EXERCISE DESCRIPTION
Please read the records below and return each line holding the string "formation".

(Stored items)
Approximate values from a learned model for real and hypothetical materials (not calculations):

zinc telluride (111)A covered by InGaP2(100) [zincblende (110)], fit 2
functional: ML-r2SCAN+rVV10 with HSE06 band edges
valence offset (film less substrate): -0.14 eV

copper gallium diselenide (110) covered by yttrium scandate (001)
functional: ML-r2SCAN+rVV10 with HSE06 band edges
valence offset (film less substrate): -2.18 eV

P41212 TeO2(110) on P63mc CdS(0001)A, fit 2
functional: ML-r2SCAN+rVV10 with HSE06 band edges
valence offset (film less substrate): -0.52 eV

cobalt aluminate (110) covered by indium phosphide (110)
functional: ML-r2SCAN+rVV10 with HSE06 band edges
valence offset (film less substrate): 1.43 eV

calcium hexafluoroplatinate (01-12) covered by indium monoselenide (0001) [P-6m2]
functional: ML-r2SCAN+rVV10 with HSE06 band edges
valence offset (film less substrate): 3.33 eV

R-3m Sr2NBr(0001) on R-3 SbI3(0001)
functional: ML-r2SCAN+rVV10 with HSE06 band edges
valence offset (film less substrate): 0.53 eV

Cd2GeAs4(100) covered by cubic cadmium sulfide (100)
functional: ML-r2SCAN+rVV10 with HSE06 band edges
valence offset (film less substrate): -1.43 eV

Fd-3m MgIn2S4(100) on P42/nmc ZrO2(001)
functional: ML-r2SCAN+rVV10 with HSE06 band edges
valence offset (film less substrate): 1.70 eV

I4/m XeIF7(001) on I4/mmm Ba2ZrO4(001), fit 2
functional: ML-r2SCAN+rVV10 with HSE06 band edges
valence offset (film less substrate): -3.01 eV

cadmium diarsenide (100) covered by SrCaGe(100)
functional: ML-r2SCAN+rVV10 with HSE06 band edges
valence offset (film less substrate): 0.54 eV

silver aluminum sulfide (101) covered by cesium fluoride (110)
functional: ML-r2SCAN+rVV10 with HSE06 band edges
valence offset (film less substrate): -1.87 eV

iridium triantimonide (110) covered by BaSiN2(010)
functional: ML-r2SCAN+rVV10 with HSE06 band edges
valence offset (film less substrate): -0.89 eV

Surrogate-model predictions for known or invented materials (not calculations):

[ML-r2SCAN+rVV10 with HSE06 band edges] Na(110) deposited on PbWO4(001) (scheelite type): n-type Schottky barrier height = 0.49 eV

A fitted model's guesses for real and hypothetical materials

Compound	Space group	System	Method	Remark	Result
monolayer PtS2 on Ca2N	-	-	ML-r2SCAN+rVV10 with HSE06 band edges	this method failed a lab check	n-type SBH 0.90 eV
Pt₃Sn/6H-SiC (000-1) Schottky contact	-	-	ML-r2SCAN	-	interface energy per unit area 0.02 J m-2
monoclinic InS₂	C2/m	Hᵢ	ML-HSE06	further charges may be stable	ε(+/0) − E_v 1.60 eV
orthorhombic distrontium germanide	Pnma	-	ML-r2SCAN	-	isotropic average of the lattice thermal conductivity tensor at 300 K without isotopic disorder (phonon Boltzmann equation, r2SCAN meta-GGA) 1.18 W m⁻¹ K⁻¹
triclinic C₇H₉FN₄O	P-1	-	ML-r2SCAN+rVV10	-	hole mass 8.4 m_e
cubic BaAg	Pm-3m	-	ML-r2SCAN	-	compression modulus 25.1 GPa
ZnNi3SbPd6Rh4	Cmcm	-	ML-r2SCAN	-	shear modulus μ 66 GPa
triclinic ScGaSiO₅	P-1	Fe_Sc, defect formation energy minimized over growth conditions	ML-r2SCAN with HSE06 band edges	further charges may be stable	defect formation energy E^f for a mid-gap Fermi level 0.51 eV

According to an ML model of a learned potential, Ge0.28Sb0.3Te0.17Se0.25 glass has a density of 5.4 g cm⁻³. At the ML-r2SCAN with HSE06 band edges level, the MoAl5/F-terminated diamond (111) interface (remark: this method failed a lab check) shows an electron Schottky barrier of 0.6 eV.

Learned estimates of DFT results for possibly hypothetical materials (not first-principles results)

* monoclinic La6Mn8Pd4O21 (201) surface (C2/m): ML-r2SCAN+rVV10 ionization energy 4.08 eV
* monoclinic Hg2Cd2ZnTe5 (010) surface (Cm): ML-r2SCAN+rVV10 ionization energy 5.35 eV
* monoclinic Be3Mo2TeO12 (010) surface (P2/c): ML-r²SCAN ionization energy 8.17 eV
* sodalite-type Mg4P6N12S (100) surface: ML-r²SCAN ionization energy 5.05 eV
* tetragonal SnTi2O6 (101) surface (P42/mnm): ML-r2SCAN+rVV10 ionization energy 7.68 eV
* Ba2Bi2O2S3 (C2/m), (13-5) surface: ML-r2SCAN+rVV10 ionization energy 4.74 eV
* monoclinic K3(SeH)Se (011) surface (P21/c): ML-r2SCAN+rVV10 ionization energy 3.18 eV
* tetragonal ZnBe3Se4 (211) surface (I-42m): ML-r2SCAN+rVV10 ionization energy 6.17 eV
* LaSF (P63/mmc), (10-10) surface: ML-r2SCAN+rVV10 ionization energy 5.87 eV
* monoclinic Pr3Si6N11 (011) surface (P21/c): ML-r²SCAN (remark: 4f levels left out) ionization energy 4.34 eV
* ZnCdSe2 (R-3m), (20-25) surface: ML-r²SCAN ionization energy 5.53 eV
* monoclinic PdN7 (21-2) surface (P21/c): ML-r2SCAN+rVV10 ionization energy 6.26 eV
* Ge(PO4)F (Pnma), (111) surface: ML-r²SCAN ionization energy 8.73 eV
* monoclinic Hf2TiS6 (110) surface (C2/m): ML-r²SCAN ionization energy 6.36 eV
* Rb4CaBr6 (R-3c), (01-12) surface: ML-r2SCAN+rVV10 ionization energy 5.79 eV
* Be4SnSe2S3 (P4/nmm), (001) surface: ML-r²SCAN ionization energy 4.71 eV
* NpAsWO8 (Cc), (010) surface: ML-r²SCAN ionization energy 7.51 eV
* NaH (Fm-3m), (100) surface: ML-r²SCAN ionization energy 4.65 eV
* orthorhombic Ba3Y2O6 (010) surface (Cmce): ML-r²SCAN ionization energy 3.99 eV
* monoclinic Ho5V2O12 (100) surface (C2/m): ML-r²SCAN (remark: 4f levels left out) ionization energy 3.15 eV
* orthorhombic LiCuMoO6 (001) surface (Pbcn): ML-r²SCAN ionization energy 7.68 eV
* hexagonal K3Al2H9 (11-23) surface (P63/mmc): ML-r²SCAN ionization energy 4.45 eV
* orthorhombic In5GeSb3Te (101) surface (C2221): ML-r2SCAN+rVV10 ionization energy 4.83 eV
* orthorhombic Sr4Cu3O6(O2) (Cmcm), (010) facet: ML-r²SCAN ionization energy 3.85 eV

Estimates, from a fitted model

# ML-estimated energy of formation [eV/atom]
NdAl2Ni: -0.61
Lu2Pd17 intermetallic: -0.37
chromium indium fluoride (CrInF6): -2.87
PMo2: -0.45
MnPt2: -0.41
IrMn2H2O5: -1.42
C6O5: -0.35
Cu2Pb intermetallic: 0.09
sodium calcium nitride (NaCaN): -0.53
cesium sodium neodymium bromide (Cs2NaNdBr6): -2.17
magnesium copper oxide (Mg0.6Cu0.4O): -2.16
cesium technetium telluride (CsTcTe4): -0.44
NaN: -0.09
strontium telluride (SrTe2): -1.29
Ca2MgN2: -0.94
calcium gadolinium manganese phosphide (CaGd2Mn2P4): -1.24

According to ML-r2SCAN+rVV10 with HSE06 band edges, GeO₂(101̄0) [P3₁21]/CeO₂(111) [Fm3̄m] has a band offset VBM(GeO₂) − VBM(CeO₂) of -0.8 eV.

- (0001) CaNi2P4 surface [P6/mmm, #191]: ML-r2SCAN work function 3.10 eV
- solid solution of calcium in copper at a temperature of 650 K: ML-r2SCAN free energy of segregation to grain boundaries -1.36 eV
- Ti2Ni2AsSb [I-42d, #122]: ML-r2SCAN (remark: without LO-TO splitting) top optical phonon 284 cm-1
- (11-20) BiCoO3 surface [R3c, #161], from the bulk band edges: ML-HSE06 ionization energy 7.22 eV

| Compound | Space group | Case | Functional | Remark | Result |
|---|---|---|---|---|---|
| Ta6HfFe | I4/mmm, no. 139 | - | ML-r²SCAN | - | abs((N_↑ − N_↓)/(N_↑ + N_↓)) at EF 0 % |
| Al0.9375Ga0.0625As0.3125P0.6875/GaAs on GaAs(110) | - | - | ML-HSE06 + SOC | - | predicted bandgap of Al0.9375Ga0.0625As0.3125P0.6875 2.0 eV |
| La8SiAg3Ru4N4 | P3m1, no. 156 | - | ML-r²SCAN | - | compressional wave velocity 4.3 km s⁻¹ |
| Pm-3n V3Sn(100) on R-3m RbNdSe2(0001) | - | - | ML-r2SCAN+rVV10 | - | interfacial dipole energy 2.0 eV |
| HfAl12 | P63/m | - | ML-r²SCAN | - | absorptive part of the interband relative permittivity at 2 eV 33 |
| Y2Ni2O5 | Pbam | - | ML-r2SCAN+U | - | largest local moment 1.6 μB |
| Ba4N2Te | Cmcm, no. 63 | at 300 kelvin | ML-r²SCAN | - | lattice component of thermal diffusivity 0.7 mm²/s |
| Ti6Ru6OsAl | R-3, no. 148 | - | ML-r²SCAN | - | V/N 14 Å³ per atom |
| La4ZnSi3 | Imm2, no. 44 | - | ML-r²SCAN | - | ρ0 × λ 34 ×10⁻¹⁶ Ω m² |
| Sr3Pt2Ag4 | C2/m, no. 12 | - | ML-r²SCAN | - | DOS at the Fermi level 0.31 per eV per atom |
| EuMgO | Cmce, no. 64 | - | ML-r²SCAN | - | ratio of bulk modulus to shear modulus 2.0 |
| Ba2Co6Pd3Au | P6/mmm, no. 191 | - | ML-r²SCAN | - | absorptive part of the interband relative permittivity at 3 eV 12 |
| Cu2NiSnO4 | P2/m | - | ML-r2SCAN+U shifted to the HSE06 gap | - | long-wavelength refractive index 2.2 |
| Hf (0001) in contact with IrO2 (101) (rutile type) | - | - | ML-r2SCAN+rVV10 | this method failed a lab check | min(W_sep, 2γ_metal) 4.2 J m⁻² |
| CaZrSc2Pt4 | Cmcm, no. 63 | - | ML-r²SCAN | - | DOS at the Fermi level 0.54 per eV per atom |
| ScFe6Pb6 | P6/mmm, no. 191 | - | ML-r²SCAN | - | stiffness coefficient c13 43 GPa |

A fitted model's guesses.

When the (110) surface of WCo2Ir (space group Cmcm) is calculated with ML-DFT (r2SCAN), the surface energy is 2.8 J/m2.
We ran ML-DFT (r2SCAN) on a La5Pd2Ge(310) slab (space group #140) and found that its surface energy is 0.9 J/m2.
When a PtZn2(110) slab (space group #225) is calculated with ML-DFT (r2SCAN), the surface energy is 1.2 J/m2.
When an In7O9F3(0001) slab (space group #146) is calculated with ML-DFT (r2SCAN), the surface energy is 0.6 J/m2.
We ran ML-DFT (r2SCAN) on a TaRhSn(0001) slab (space group #194) and found that its surface energy is 1.3 J/m2.
When a Cs8AlTe2SI7(010) slab (space group #7) is calculated with ML-DFT (r2SCAN), the surface energy is 0.1 J/m2.
We ran ML-DFT (r2SCAN) on the (210) surface plane of bismuth disulfide (BiS2) (space group #14) and found that its surface energy is 0.3 J/m2.
When a SmAuGe(10-12) slab (space group #194) is calculated with ML-DFT (r2SCAN), the surface energy is 1.0 J/m2.
We ran ML-DFT (r2SCAN) on a SrIrMg4(100) slab (space group #51) and found that its surface energy is 0.8 J/m2.
When the (101) surface of Al2GaSi4Ge2P3 (space group I-42d) is calculated with ML-DFT (r2SCAN), the surface energy is 1.2 J/m2.
We ran ML-r2SCAN+rVV10 on the (101) surface of Cs3NbTe2Se2 (space group Pnma) and found that its surface energy is 0.2 J/m2.
We ran ML-DFT (r2SCAN) on a KTl4Np3O12(211) slab (space group #229) and found that its surface energy is 0.5 J/m2.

SOLUTION TO THIS PROBLEM
triclinic ScGaSiO₅	P-1	Fe_Sc, defect formation energy minimized over growth conditions	ML-r2SCAN with HSE06 band edges	further charges may be stable	defect formation energy E^f for a mid-gap Fermi level 0.51 eV
# ML-estimated energy of formation [eV/atom]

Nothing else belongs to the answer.